**Work item:** The answer consists solely of the listing's lines from the first through the line containing "- gas-phase oxidative", each reproduced exactly.

**Stored data:**
DFT results

- gas-phase oxidative addition Ir(MeCp) + NH3 → IrH(MeCp)(NH2): ωB97X-D3(BJ) singlet TS entropy relative to isolated reactants (T = 298 K, p = 1 bar) -163.5 J/(mol K), vibrational zero-point component of Δ‡H on the singlet PES referenced to the separated reactants -0.3 kJ/mol
- gas-phase reaction CH3CH2OH + Si(O)(OSiH3)3 → CH2CH2OH + Si(OH)(OSiH3)3, second reactant: a molecular model of a non-bridging oxygen, which is an Si-O radical; surface modeled: silica: ωB97X-D3(BJ) entropy of activation at 298 K and 1 bar (doublet pathway, from separated reactants) -217.2 J/(mol K), ZPVE term in the enthalpy barrier for the doublet channel with respect to infinitely separated reactants -2.8 kJ/mol
- the gas-phase ligand exchange Pt(CH2CHCH2)2 + Al(CH3)3 → Pt(CH2CHCH2)(CH3) + Al(CH2CHCH2)(CH3)2: ωB97X-D3(BJ) singlet TS entropy relative to isolated reactants (T = 298 K, p = 1 bar) -197.9 J/(mol K), vibrational zero-point component of Δ‡H on the singlet PES referenced to the separated reactants 8.2 kJ/mol
- gas-phase reaction SiH2Cl2 + H2O2 → SiH2ClOOH + HCl: ωB97X-D3(BJ) singlet TS entropy relative to isolated reactants (T = 298 K, p = 1 bar) -162.2 J/(mol K), vibrational zero-point component of Δ‡H on the singlet PES referenced to the separated reactants -3.8 kJ/mol
- gas-phase abstraction pathway from In(CH3)3 + H to In(CH2)(CH3)2 + H2: ωB97X-D3(BJ) entropy of activation at 298 K and 1 bar (doublet pathway, from separated reactants) -88.8 J/(mol K), ZPVE term in the enthalpy barrier for the doublet channel with respect to infinitely separated reactants -5.1 kJ/mol
- gas-phase reaction MoH2Cp2 + Si(NH2)4 → MoH2(NHSi(NH2)3)Cp + CpH, second reactant: a molecular model of an amino group; surface modeled: silicon nitride: ωB97X-D3(BJ) (remark: another of the model's groups binds in the highest saddle, which may lie too low) singlet TS entropy relative to isolated reactants (T = 298 K, p = 1 bar) -177.6 J/(mol K), vibrational zero-point component of Δ‡H on the singlet PES referenced to the separated reactants -6.4 kJ/mol
- gas-phase silylation reaction MoOCl4 + SiH2Cl2 → MoO(SiHCl2)Cl3 + HCl: ωB97X-D3(BJ) (ωB97X-V for some structures) singlet TS entropy relative to isolated reactants (T = 298 K, p = 1 bar) -157.1 J/(mol K), vibrational zero-point component of Δ‡H on the singlet PES referenced to the separated reactants -5.5 kJ/mol
- gas-phase silylation Co(tmeda)Cl2 + SiH4 → Co(tmeda)(SiH3)Cl + HCl, tmeda: tetramethylethylenediamine: ωB97X-D3(BJ) activation entropy at 298 K and 1 bar (from separated reactants, quartet path) -144.6 J/(mol K), zero-point contribution to the activation enthalpy (from separated reactants, quartet path) -3.8 kJ/mol
- SiH3N(CH3)2 + NH2 → SiH2N(CH3)2 + NH3 (abstraction, gas phase): ωB97X-D3(BJ) entropy of activation at 298 K and 1 bar (doublet pathway, from separated reactants) -130.4 J/(mol K), ZPVE term in the enthalpy barrier for the doublet channel with respect to infinitely separated reactants 1.8 kJ/mol
- the gas-phase silylation Al(CH3CH(CH3)O)(CH3)2 + Si2H6 → Al(CH3CH(CH3)O)(SiH3)(CH3) + SiH3CH3: ωB97X-D3(BJ) singlet TS entropy relative to isolated reactants (T = 298 K, p = 1 bar) -207.9 J/(mol K), vibrational zero-point component of Δ‡H on the singlet PES referenced to the separated reactants 12.2 kJ/mol
- exchange reaction MoI4(g) + SiH2Cl2(g) → MoClI3(g) + SiH2ClI(g): ωB97X-D3(BJ) transition-state entropy relative to the separated reactants at 298 K and 1 bar for the triplet pathway -168.8 J/(mol K), zero-point energy contribution to the activation enthalpy relative to the separated reactants on the triplet pathway 2.5 kJ/mol
- the gas-phase abstraction Ru(EtCp)2 + CH3 → Ru(cyclo[C(CH2CH2)CHCHCHCH])(EtCp) + CH4: ωB97X-D3(BJ) entropy of activation at 298 K and 1 bar (doublet pathway, from separated reactants) -132.6 J/(mol K), ZPVE term in the enthalpy barrier for the doublet channel with respect to infinitely separated reactants -3.4 kJ/mol
- gas-phase ligand exchange Ir(acac)(CO)2 + Al(C2H5)3 → Ir(C2H5)(CO)2 + Al(C2H5)2(acac), acac: acetylacetonate: ωB97X-D3(BJ) singlet TS entropy relative to isolated reactants (T = 298 K, p = 1 bar) -215.7 J/(mol K), vibrational zero-point component of Δ‡H on the singlet PES referenced to the separated reactants 5.1 kJ/mol
- the gas-phase ligand exchange WO2Cl2 + Si2H6 → WH(O)2Cl + SiH3SiH2Cl: ωB97X-D3(BJ) singlet TS entropy relative to isolated reactants (T = 298 K, p = 1 bar) -164.1 J/(mol K), vibrational zero-point component of Δ‡H on the singlet PES referenced to the separated reactants 6.3 kJ/mol
- gas-phase reaction SiHCl3 + HI → SiHCl2I + HCl: ωB97X-D3(BJ) singlet TS entropy relative to isolated reactants (T = 298 K, p = 1 bar) -132.8 J/(mol K), vibrational zero-point component of Δ‡H on the singlet PES referenced to the separated reactants 0.2 kJ/mol
- the gas-phase abstraction CuCl + CH3 → Cu + CH3Cl: ωB97X-D3(BJ) entropy of activation at 298 K and 1 bar (doublet pathway, from separated reactants) -127.6 J/(mol K), ZPVE term in the enthalpy barrier for the doublet channel with respect to infinitely separated reactants 10.5 kJ/mol
- gas-phase reaction TiBr4 + H2O2 → Ti(OOH)Br3 + HBr: ωB97X-D3(BJ) singlet TS entropy relative to isolated reactants (T = 298 K, p = 1 bar) -160.7 J/(mol K), vibrational zero-point component of Δ‡H on the singlet PES referenced to the separated reactants -7.9 kJ/mol
- the gas-phase addition RuO4 + H2O → RuO3(OH)2: ωB97X-D3(BJ) singlet TS entropy relative to isolated reactants (T = 298 K, p = 1 bar) -133.9 J/(mol K), vibrational zero-point component of Δ‡H on the singlet PES referenced to the separated reactants 0.6 kJ/mol
- gas-phase silylation reaction InCl3 + SiH4 → In(SiH3)Cl2 + HCl: ωB97X-D3(BJ) singlet TS entropy relative to isolated reactants (T = 298 K, p = 1 bar) -122.4 J/(mol K), vibrational zero-point component of Δ‡H on the singlet PES referenced to the separated reactants -5.5 kJ/mol
- gas-phase silylation reaction MoO2I2 + SiH4 → MoO2(SiH3)I + HI: ωB97X-D3(BJ) singlet TS entropy relative to isolated reactants (T = 298 K, p = 1 bar) -129.0 J/(mol K), vibrational zero-point component of Δ‡H on the singlet PES referenced to the separated reactants -3.6 kJ/mol
- gas-phase reaction Ru(C2H5)Cp(CO)2 + SiH(NH2)3 → RuH(C2H5)(CO)2 + Si(NH2)3(cyclo[CHCHCHCHCH]), second reactant: a molecular model of a hydride on nitride; surface modeled: silicon nitride: ωB97X-D3(BJ) (remark: another of the model's groups binds in the highest saddle, which may lie too low) singlet TS entropy relative to isolated reactants (T = 298 K, p = 1 bar) -208.2 J/(mol K), vibrational zero-point component of Δ‡H on the singlet PES referenced to the separated reactants 5.3 kJ/mol
- gas-phase abstraction pathway from SnCl2 + H to SnCl + HCl: ωB97X-D3(BJ) entropy of activation at 298 K and 1 bar (doublet pathway, from separated reactants) -90.0 J/(mol K), ZPVE term in the enthalpy barrier for the doublet channel with respect to infinitely separated reactants 8.9 kJ/mol
- gas-phase reaction MoOCl4 + Si(OH)(OSiH3)3 → Mo(OSi(OSiH3)3)(OH)Cl4, second reactant: a molecular model of a lone silanol; surface modeled: silica: ωB97X-D3(BJ) (ωB97X-V for some structures) singlet TS entropy relative to isolated reactants (T = 298 K, p = 1 bar) -204.0 J/(mol K), vibrational zero-point component of Δ‡H on the singlet PES referenced to the separated reactants -6.1 kJ/mol
- the gas-phase addition MoO2F2 + H2O → MoO(OH)2F2: ωB97X-D3(BJ) singlet TS entropy relative to isolated reactants (T = 298 K, p = 1 bar) -151.1 J/(mol K), vibrational zero-point component of Δ‡H on the singlet PES referenced to the separated reactants -0.3 kJ/mol
- the gas-phase reaction HfCl4 + Si(OH)(OSiH3)3 → Hf(OH)Cl3 + SiCl(OSiH3)3, second reactant: a molecular model of a lone silanol; surface modeled: silica: ωB97X-D3(BJ) (remark: another of the model's groups binds in the highest saddle, which may lie too low) singlet TS entropy relative to isolated reactants (T = 298 K, p = 1 bar) -234.7 J/(mol K), vibrational zero-point component of Δ‡H on the singlet PES referenced to the separated reactants 6.9 kJ/mol
- the gas-phase reaction Ru(cyclo[CHCHCHCHN])(EtCp) + Si(NH2)4 → Ru(NHSi(NH2)3)(EtCp) + cyclo[CHCHCHCHNH], second reactant: a molecular model of an amino group; surface modeled: silicon nitride: ωB97X-D3(BJ) (remark: another of the model's groups binds in the highest saddle, which may lie too low) singlet TS entropy relative to isolated reactants (T = 298 K, p = 1 bar) -182.8 J/(mol K), vibrational zero-point component of Δ‡H on the singlet PES referenced to the separated reactants -6.2 kJ/mol
- gas-phase silylation reaction Ni(CH2CHCH2)2 + SiH4 → Ni(CH2CHCH2)(SiH3) + CH3CHCH2: ωB97X-D3(BJ) singlet TS entropy relative to isolated reactants (T = 298 K, p = 1 bar) -136.3 J/(mol K), vibrational zero-point component of Δ‡H on the singlet PES referenced to the separated reactants 5.7 kJ/mol
- NbF5 + CH3 → NbF4 + CH3F (abstraction, gas phase): ωB97X-D3(BJ) entropy of activation at 298 K and 1 bar (doublet pathway, from separated reactants) -121.2 J/(mol K), ZPVE term in the enthalpy barrier for the doublet channel with respect to infinitely separated reactants 11.2 kJ/mol
- SiH2Cl2 + CF3 → SiHCl2 + CHF3 (abstraction, gas phase): ωB97X-D3(BJ) entropy of activation at 298 K and 1 bar (doublet pathway, from separated reactants) -129.7 J/(mol K), ZPVE term in the enthalpy barrier for the doublet channel with respect to infinitely separated reactants -7.5 kJ/mol
- exchange reaction MoI4(g) + Si2H6(g) → MoHI3(g) + SiH3SiH2I(g): ωB97X-D3(BJ) (ωB97X-V for some structures) transition-state entropy relative to the separated reactants at 298 K and 1 bar for the triplet pathway -158.8 J/(mol K), zero-point energy contribution to the activation enthalpy relative to the separated reactants on the triplet pathway 5.2 kJ/mol
- gas-phase reaction NH3 + cyclo[OSiH2OSiH2OSiH2] → NH2SiH2OSiH2OSiH2OH, second reactant: a molecular model of a siloxane ring of three Si; surface modeled: silica: ωB97X-D3(BJ) singlet TS entropy relative to isolated reactants (T = 298 K, p = 1 bar) -140.7 J/(mol K), vibrational zero-point component of Δ‡H on the singlet PES referenced to the separated reactants 4.0 kJ/mol
- gas-phase reaction CoCp(CO)2 + C6H5OH → Co(OC6H5)(CO)2 + CpH, second reactant: a molecular model of a phenolic hydroxyl; surface modeled: an oxidised carbon mask, or a resist: ωB97X-D3(BJ) singlet TS entropy relative to isolated reactants (T = 298 K, p = 1 bar) -179.8 J/(mol K), vibrational zero-point component of Δ‡H on the singlet PES referenced to the separated reactants -12.5 kJ/mol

**Task answer:**
DFT results

- gas-phase oxidative addition Ir(MeCp) + NH3 → IrH(MeCp)(NH2): ωB97X-D3(BJ) singlet TS entropy relative to isolated reactants (T = 298 K, p = 1 bar) -163.5 J/(mol K), vibrational zero-point component of Δ‡H on the singlet PES referenced to the separated reactants -0.3 kJ/mol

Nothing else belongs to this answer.